(Problem):
Quote exactly the lines running from the line with "O 0.376 6.528 6.422" to the end of the entries, including both, and nothing else.

*** Entries shown

O 8.299 9.692 23.627

A slab (Ca2Hf24O107Si24Yb6), relaxed in r2SCAN:
163
Lattice="10.5 0 0 0 10.5 0 0 0 29" pbc="T T F"
O 2.502 4.258 5.031
O 5.231 5.897 5.253
O 10.445 3.09 5.449
Si 3.899 4.96 5.68
O 7.493 2.953 5.874
O 7.966 6.501 5.909
Si 1.437 3.488 6.044
O 4.702 3.563 6.008
Si 9.06 3.06 6.389
Si 6.396 6.218 6.397
O 0.376 6.528 6.422
O 2.119 2.193 6.708
O 3.147 6.063 6.653
Si 6.14 3.351 6.757
Si 9.309 6.097 6.792
O 9.16 4.525 7.034
O 6.425 4.864 7.334
Si 1.668 5.991 7.343
O 5.918 7.503 7.252
O 9.197 1.808 7.423
O 1.319 4.409 7.404
O 5.834 2.175 7.827
O 5.696 10.062 7.991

******

(Response):
O 0.376 6.528 6.422
O 2.119 2.193 6.708
O 3.147 6.063 6.653
Si 6.14 3.351 6.757
Si 9.309 6.097 6.792
O 9.16 4.525 7.034
O 6.425 4.864 7.334
Si 1.668 5.991 7.343
O 5.918 7.503 7.252
O 9.197 1.808 7.423
O 1.319 4.409 7.404
O 5.834 2.175 7.827
O 5.696 10.062 7.991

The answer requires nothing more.